Your instructions
Begin with the line holding "theoretical band gap: 2.13 eV", then print every line after it through the end of the data, exactly and with nothing added.

══════════

We ran MS0 on a neutral silicon monovacancy (site 6 of 7) in ordered Sn0.1Ge0.2Si0.7 (space group P1) (30-atom cell, from the pure elements) (remark: doubtful: it includes the strain energy of another functional's geometry) and found that its formation energy E_f is 2.68 eV.
When neutral antisite cadmium on the zinc sublattice (site 4 of 4) in ordered Mg0.375Cd0.125Zn0.5S (space group P3m1) (64-atom cell, from the pure elements) is calculated with PBEsol, the formation energy E_f is 0.37 eV.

First-principles data

## InCdBiCl6 (P312)
r2SCAN+SOC results
theoretical band gap: 2.13 eV

## HfMoSn₂S₈ (C2/m, monoclinic), under an applied pressure of 1 GPa
HSE03 results
DOS within ~0.4 eV of E_F: 0.332 states/eV per atom

## AgAuTe₂ (P3m1, trigonal)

══════════

Answer section
theoretical band gap: 2.13 eV

## HfMoSn₂S₈ (C2/m, monoclinic), under an applied pressure of 1 GPa
HSE03 results
DOS within ~0.4 eV of E_F: 0.332 states/eV per atom

## AgAuTe₂ (P3m1, trigonal)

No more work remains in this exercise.